[TASK OBJECTIVE]: Retype, exactly as they appear below, the lines between the line holding "YGe (111) (Cmcm)" and the line holding "P-6m2 LiPd(10-10) on", both ends included.

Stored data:
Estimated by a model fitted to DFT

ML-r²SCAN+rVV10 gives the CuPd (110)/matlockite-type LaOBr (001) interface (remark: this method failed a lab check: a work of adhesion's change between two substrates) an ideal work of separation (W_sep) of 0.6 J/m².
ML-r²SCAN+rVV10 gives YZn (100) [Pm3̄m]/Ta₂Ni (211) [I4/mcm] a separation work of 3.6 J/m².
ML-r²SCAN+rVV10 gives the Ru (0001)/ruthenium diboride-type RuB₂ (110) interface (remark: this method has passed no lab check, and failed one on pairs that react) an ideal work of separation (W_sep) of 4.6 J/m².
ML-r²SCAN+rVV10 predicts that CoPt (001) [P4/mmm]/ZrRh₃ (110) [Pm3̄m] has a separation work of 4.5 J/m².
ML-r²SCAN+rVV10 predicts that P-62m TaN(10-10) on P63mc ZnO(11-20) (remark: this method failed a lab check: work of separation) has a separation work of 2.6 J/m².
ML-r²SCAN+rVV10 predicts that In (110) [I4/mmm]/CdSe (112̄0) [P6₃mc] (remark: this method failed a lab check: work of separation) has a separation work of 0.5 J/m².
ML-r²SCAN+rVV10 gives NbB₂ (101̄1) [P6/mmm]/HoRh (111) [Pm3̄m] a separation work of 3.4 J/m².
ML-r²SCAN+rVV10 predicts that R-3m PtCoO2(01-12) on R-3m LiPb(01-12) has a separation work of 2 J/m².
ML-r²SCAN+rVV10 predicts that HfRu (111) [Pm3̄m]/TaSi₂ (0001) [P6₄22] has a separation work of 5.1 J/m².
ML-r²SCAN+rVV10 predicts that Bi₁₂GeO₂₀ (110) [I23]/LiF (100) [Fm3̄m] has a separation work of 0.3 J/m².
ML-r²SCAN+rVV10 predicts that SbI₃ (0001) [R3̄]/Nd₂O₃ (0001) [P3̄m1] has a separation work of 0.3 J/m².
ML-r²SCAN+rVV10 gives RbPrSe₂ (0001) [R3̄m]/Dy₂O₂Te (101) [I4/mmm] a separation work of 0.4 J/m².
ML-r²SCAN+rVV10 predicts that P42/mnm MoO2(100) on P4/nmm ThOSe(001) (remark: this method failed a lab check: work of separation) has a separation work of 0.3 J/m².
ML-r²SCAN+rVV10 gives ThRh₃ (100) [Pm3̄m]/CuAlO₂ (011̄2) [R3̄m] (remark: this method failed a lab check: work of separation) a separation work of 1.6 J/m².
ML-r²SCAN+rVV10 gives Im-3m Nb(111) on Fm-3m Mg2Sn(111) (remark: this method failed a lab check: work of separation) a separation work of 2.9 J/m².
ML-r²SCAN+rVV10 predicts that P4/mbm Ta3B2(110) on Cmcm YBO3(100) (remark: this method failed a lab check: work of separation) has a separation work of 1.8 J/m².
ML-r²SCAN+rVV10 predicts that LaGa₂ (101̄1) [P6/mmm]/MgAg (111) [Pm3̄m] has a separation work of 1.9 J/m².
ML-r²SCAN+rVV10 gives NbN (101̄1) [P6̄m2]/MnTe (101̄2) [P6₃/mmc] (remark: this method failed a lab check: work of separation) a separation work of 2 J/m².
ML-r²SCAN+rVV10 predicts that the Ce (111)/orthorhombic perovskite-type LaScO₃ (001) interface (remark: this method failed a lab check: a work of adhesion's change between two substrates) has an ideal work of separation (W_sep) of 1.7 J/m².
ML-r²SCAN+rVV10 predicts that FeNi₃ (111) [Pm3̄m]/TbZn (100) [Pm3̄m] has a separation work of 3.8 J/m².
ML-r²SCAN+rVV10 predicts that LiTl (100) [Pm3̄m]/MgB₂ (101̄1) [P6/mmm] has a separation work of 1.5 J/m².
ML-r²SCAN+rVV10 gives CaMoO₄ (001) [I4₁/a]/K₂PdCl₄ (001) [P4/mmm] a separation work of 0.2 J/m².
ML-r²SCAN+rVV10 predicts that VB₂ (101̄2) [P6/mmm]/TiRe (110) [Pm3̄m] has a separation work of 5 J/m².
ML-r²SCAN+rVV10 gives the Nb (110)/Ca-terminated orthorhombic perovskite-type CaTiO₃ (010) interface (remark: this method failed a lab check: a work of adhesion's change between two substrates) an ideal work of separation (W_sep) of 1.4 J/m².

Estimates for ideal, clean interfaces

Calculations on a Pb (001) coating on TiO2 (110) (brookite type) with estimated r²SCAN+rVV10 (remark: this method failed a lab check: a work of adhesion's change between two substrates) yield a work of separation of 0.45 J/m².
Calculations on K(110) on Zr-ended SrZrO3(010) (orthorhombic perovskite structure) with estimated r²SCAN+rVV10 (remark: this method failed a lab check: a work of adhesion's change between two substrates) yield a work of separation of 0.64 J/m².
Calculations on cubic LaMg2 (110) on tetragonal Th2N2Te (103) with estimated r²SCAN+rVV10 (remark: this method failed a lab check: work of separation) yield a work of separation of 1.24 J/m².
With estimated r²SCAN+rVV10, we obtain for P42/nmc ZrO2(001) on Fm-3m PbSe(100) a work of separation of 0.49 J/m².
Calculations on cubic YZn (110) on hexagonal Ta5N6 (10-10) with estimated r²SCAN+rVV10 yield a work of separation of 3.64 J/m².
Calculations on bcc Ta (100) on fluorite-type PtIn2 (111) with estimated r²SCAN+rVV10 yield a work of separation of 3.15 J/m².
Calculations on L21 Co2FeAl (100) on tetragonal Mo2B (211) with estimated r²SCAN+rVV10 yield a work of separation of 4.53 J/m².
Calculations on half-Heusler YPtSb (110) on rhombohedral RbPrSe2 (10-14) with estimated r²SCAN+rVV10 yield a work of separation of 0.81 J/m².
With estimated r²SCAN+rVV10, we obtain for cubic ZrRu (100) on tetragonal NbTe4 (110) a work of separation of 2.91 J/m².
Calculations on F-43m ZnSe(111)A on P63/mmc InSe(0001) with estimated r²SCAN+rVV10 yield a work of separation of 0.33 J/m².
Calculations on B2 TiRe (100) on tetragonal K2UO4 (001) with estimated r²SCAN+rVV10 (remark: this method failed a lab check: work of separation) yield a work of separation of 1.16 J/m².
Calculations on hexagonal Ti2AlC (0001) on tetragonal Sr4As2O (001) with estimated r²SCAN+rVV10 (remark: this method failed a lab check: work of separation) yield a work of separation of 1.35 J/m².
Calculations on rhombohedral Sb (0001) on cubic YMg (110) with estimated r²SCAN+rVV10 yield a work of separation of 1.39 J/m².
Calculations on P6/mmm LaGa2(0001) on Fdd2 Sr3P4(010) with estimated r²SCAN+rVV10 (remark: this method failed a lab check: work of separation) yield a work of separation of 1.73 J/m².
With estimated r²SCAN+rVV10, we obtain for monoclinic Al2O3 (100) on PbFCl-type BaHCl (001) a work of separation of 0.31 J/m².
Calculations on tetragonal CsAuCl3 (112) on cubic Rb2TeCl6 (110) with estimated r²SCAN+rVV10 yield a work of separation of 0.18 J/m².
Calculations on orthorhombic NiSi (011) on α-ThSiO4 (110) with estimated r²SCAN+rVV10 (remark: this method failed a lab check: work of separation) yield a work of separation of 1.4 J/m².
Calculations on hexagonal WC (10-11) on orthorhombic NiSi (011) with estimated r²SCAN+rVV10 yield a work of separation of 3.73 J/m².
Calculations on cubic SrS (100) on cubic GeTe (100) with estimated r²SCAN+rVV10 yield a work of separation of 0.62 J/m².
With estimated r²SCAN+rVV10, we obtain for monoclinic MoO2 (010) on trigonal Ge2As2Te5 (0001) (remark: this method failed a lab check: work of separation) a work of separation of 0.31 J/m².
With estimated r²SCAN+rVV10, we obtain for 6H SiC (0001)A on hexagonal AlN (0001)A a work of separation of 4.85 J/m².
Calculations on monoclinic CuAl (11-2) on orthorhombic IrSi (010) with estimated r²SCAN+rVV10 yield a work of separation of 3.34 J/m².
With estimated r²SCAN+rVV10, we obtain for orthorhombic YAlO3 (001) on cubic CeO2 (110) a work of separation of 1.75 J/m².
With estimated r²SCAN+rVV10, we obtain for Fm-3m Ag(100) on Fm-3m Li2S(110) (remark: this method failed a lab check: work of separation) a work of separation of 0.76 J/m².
==
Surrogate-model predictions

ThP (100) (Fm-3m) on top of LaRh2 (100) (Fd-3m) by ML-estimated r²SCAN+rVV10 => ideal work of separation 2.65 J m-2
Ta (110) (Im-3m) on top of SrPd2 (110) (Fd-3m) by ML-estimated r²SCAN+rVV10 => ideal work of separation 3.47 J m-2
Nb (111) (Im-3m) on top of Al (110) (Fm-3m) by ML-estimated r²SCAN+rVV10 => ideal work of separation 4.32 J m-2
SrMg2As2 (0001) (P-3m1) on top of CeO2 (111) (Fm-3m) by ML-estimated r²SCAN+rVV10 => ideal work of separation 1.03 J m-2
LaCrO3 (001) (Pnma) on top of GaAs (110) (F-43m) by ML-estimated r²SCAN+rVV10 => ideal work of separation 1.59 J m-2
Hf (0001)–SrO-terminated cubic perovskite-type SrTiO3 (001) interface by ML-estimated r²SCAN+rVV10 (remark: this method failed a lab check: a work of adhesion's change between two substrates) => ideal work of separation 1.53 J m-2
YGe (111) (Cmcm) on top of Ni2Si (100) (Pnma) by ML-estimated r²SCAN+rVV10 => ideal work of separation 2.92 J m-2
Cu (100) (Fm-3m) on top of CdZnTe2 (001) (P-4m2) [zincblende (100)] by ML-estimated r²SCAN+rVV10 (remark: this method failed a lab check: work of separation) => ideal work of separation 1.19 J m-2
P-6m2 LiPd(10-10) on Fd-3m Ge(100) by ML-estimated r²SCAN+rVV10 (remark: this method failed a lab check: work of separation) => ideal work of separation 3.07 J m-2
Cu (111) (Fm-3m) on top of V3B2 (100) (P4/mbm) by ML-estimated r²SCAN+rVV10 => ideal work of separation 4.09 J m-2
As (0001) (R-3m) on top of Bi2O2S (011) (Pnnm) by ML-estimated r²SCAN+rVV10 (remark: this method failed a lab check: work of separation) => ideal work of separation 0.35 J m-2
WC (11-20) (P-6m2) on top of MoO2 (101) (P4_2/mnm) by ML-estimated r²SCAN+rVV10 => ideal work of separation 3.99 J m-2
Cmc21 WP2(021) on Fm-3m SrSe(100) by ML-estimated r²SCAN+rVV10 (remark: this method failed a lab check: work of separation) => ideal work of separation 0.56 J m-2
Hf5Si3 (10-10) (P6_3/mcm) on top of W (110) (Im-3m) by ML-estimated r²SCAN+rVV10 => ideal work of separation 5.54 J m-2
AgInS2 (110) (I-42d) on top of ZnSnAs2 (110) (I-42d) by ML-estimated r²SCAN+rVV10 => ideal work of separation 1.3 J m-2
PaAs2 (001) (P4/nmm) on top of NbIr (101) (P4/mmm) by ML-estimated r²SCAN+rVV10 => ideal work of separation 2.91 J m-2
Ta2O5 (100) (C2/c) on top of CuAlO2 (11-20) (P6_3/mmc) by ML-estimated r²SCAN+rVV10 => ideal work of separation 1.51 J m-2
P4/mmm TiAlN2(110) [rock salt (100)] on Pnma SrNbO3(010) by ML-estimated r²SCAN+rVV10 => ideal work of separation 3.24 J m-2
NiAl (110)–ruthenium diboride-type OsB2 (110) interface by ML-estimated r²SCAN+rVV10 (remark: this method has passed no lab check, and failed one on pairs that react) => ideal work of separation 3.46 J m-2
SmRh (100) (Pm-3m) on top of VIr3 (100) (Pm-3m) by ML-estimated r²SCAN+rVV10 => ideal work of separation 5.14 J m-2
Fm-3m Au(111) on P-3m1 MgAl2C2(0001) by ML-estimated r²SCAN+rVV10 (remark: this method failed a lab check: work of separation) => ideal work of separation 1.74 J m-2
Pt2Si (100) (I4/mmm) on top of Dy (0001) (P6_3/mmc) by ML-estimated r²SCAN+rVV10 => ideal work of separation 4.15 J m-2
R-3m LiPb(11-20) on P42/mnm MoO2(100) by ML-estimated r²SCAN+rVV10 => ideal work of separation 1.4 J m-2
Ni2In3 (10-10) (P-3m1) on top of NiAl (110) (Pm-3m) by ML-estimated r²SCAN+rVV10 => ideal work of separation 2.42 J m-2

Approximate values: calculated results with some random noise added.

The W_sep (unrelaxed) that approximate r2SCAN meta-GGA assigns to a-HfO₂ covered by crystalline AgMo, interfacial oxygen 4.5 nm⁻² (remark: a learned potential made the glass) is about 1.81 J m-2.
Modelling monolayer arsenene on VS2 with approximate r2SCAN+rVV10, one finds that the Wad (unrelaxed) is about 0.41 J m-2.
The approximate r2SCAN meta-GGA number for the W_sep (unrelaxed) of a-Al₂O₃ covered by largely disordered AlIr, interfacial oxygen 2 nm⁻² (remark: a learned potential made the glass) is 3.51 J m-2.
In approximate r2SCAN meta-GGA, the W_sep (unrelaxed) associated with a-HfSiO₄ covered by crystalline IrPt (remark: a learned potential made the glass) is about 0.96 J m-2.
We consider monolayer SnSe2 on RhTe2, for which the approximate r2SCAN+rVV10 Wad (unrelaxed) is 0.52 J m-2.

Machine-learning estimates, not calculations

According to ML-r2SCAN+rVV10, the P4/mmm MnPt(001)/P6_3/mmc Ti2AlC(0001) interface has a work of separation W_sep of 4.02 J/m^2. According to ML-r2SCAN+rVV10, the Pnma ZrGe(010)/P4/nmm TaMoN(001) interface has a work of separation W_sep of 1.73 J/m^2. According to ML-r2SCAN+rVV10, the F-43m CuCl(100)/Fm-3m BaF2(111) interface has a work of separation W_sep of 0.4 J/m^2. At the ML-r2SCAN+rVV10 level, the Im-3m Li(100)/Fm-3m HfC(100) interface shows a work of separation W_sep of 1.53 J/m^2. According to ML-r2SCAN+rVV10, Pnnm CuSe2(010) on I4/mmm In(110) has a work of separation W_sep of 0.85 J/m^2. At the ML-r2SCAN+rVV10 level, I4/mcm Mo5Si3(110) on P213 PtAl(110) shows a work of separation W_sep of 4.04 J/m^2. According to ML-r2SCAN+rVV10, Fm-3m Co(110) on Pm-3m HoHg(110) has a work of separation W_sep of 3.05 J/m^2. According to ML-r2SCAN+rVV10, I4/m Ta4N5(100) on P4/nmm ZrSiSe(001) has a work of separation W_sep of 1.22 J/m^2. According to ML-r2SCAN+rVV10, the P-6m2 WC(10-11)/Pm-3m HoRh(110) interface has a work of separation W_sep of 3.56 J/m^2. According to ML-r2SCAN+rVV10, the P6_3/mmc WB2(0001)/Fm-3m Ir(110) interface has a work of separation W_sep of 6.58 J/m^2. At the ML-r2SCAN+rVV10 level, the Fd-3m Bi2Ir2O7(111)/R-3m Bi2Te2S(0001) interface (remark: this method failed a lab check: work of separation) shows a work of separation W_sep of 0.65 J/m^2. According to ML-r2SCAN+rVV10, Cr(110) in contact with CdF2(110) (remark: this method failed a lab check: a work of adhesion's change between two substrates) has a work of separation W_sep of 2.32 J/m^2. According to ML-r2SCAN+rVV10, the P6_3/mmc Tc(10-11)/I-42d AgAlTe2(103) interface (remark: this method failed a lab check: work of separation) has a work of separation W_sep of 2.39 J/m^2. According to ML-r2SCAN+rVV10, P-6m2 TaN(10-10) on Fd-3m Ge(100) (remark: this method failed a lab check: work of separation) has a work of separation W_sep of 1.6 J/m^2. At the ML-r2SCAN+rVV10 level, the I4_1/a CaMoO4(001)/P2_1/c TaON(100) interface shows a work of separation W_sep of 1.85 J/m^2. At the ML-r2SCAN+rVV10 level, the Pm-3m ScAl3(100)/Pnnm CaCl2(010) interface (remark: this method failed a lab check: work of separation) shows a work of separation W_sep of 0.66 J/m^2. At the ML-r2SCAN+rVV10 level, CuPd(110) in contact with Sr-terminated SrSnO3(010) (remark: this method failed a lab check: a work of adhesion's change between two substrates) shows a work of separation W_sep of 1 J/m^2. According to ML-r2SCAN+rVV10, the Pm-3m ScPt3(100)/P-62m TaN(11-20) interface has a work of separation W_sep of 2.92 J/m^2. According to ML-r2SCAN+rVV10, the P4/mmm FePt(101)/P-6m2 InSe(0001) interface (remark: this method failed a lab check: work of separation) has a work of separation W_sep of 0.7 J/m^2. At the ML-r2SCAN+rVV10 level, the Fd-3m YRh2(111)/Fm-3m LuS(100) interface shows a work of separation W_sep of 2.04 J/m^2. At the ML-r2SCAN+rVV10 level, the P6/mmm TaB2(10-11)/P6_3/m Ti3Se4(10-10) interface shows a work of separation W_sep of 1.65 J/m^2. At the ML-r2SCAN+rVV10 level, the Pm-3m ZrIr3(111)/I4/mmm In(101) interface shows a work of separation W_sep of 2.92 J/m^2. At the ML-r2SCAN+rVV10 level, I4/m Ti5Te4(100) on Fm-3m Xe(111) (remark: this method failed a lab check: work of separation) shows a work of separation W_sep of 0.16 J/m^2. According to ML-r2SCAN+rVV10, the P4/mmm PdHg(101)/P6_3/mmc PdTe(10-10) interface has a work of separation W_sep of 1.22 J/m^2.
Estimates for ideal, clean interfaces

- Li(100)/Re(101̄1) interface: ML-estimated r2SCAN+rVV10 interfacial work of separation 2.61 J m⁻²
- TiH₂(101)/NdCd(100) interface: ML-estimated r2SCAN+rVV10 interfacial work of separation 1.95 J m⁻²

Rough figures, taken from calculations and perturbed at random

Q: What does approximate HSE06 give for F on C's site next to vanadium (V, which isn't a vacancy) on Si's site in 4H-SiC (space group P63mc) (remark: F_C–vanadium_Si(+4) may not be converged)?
--
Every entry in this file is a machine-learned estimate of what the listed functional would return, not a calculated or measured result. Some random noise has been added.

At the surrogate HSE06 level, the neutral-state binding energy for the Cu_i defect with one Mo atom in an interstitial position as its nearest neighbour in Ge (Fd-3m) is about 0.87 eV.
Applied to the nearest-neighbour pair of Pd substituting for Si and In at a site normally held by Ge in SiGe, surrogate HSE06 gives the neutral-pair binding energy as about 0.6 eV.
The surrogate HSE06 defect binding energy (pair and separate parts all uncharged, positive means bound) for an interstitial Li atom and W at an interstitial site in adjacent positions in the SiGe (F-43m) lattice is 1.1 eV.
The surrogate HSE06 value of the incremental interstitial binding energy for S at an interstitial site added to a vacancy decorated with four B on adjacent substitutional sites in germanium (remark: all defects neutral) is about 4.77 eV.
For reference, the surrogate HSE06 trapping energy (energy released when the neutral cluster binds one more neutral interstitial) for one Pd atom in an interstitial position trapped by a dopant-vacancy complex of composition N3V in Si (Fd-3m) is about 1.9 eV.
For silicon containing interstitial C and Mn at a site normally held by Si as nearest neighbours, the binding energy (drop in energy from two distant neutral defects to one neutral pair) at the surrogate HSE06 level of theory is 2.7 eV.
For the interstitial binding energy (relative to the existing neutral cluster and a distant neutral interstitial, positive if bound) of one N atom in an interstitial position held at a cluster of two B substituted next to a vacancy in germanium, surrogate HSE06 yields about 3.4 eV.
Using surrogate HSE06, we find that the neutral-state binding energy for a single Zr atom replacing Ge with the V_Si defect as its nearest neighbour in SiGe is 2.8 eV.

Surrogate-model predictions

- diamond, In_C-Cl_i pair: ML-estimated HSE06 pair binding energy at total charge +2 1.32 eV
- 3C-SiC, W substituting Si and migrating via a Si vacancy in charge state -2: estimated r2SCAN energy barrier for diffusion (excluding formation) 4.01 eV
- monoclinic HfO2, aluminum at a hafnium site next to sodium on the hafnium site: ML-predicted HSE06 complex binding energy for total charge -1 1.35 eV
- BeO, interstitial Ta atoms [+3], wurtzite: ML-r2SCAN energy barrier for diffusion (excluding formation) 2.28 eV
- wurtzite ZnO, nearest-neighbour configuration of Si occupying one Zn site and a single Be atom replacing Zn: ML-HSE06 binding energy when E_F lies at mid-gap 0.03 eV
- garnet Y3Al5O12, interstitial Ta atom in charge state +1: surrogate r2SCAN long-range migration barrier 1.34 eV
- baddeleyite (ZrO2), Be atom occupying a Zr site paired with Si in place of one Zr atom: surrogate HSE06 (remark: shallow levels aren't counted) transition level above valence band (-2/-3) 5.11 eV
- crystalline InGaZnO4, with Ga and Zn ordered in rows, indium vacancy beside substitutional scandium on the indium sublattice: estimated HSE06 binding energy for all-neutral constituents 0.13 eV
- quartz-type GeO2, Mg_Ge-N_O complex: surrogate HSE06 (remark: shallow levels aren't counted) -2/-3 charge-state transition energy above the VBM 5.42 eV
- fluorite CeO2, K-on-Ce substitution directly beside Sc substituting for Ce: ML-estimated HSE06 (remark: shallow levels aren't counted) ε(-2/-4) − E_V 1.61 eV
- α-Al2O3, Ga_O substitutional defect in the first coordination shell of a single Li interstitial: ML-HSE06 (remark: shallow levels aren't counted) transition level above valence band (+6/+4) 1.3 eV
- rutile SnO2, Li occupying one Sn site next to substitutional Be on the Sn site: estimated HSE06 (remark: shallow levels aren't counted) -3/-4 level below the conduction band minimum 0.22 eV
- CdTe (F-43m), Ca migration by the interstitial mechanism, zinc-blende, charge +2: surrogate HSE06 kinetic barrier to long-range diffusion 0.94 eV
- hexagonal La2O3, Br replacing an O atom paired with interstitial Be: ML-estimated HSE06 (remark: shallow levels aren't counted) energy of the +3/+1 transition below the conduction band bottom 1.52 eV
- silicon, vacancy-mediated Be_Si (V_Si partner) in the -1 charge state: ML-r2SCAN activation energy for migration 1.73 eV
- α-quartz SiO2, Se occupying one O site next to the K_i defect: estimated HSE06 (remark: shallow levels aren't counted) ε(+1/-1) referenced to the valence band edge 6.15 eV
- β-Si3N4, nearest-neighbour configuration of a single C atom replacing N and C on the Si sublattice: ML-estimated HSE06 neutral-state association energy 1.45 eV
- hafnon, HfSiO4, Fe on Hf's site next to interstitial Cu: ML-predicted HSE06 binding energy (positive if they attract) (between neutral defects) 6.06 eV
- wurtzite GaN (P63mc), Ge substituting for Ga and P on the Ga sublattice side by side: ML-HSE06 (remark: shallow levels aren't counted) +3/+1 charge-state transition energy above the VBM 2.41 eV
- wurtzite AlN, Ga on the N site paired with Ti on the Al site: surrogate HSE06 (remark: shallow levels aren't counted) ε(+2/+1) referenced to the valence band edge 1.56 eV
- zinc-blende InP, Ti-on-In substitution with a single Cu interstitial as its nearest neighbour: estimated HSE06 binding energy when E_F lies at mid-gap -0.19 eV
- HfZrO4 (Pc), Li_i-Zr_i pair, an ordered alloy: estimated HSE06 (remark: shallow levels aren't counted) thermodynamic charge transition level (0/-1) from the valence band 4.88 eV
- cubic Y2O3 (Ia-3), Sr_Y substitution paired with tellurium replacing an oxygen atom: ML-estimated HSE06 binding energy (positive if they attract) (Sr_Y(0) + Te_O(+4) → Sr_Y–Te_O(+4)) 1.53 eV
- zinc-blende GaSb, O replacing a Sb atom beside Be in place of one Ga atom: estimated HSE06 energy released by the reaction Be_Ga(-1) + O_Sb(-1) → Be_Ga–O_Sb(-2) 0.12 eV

[TASK ANSWER]:
YGe (111) (Cmcm) on top of Ni2Si (100) (Pnma) by ML-estimated r²SCAN+rVV10 => ideal work of separation 2.92 J m-2
Cu (100) (Fm-3m) on top of CdZnTe2 (001) (P-4m2) [zincblende (100)] by ML-estimated r²SCAN+rVV10 (remark: this method failed a lab check: work of separation) => ideal work of separation 1.19 J m-2
P-6m2 LiPd(10-10) on Fd-3m Ge(100) by ML-estimated r²SCAN+rVV10 (remark: this method failed a lab check: work of separation) => ideal work of separation 3.07 J m-2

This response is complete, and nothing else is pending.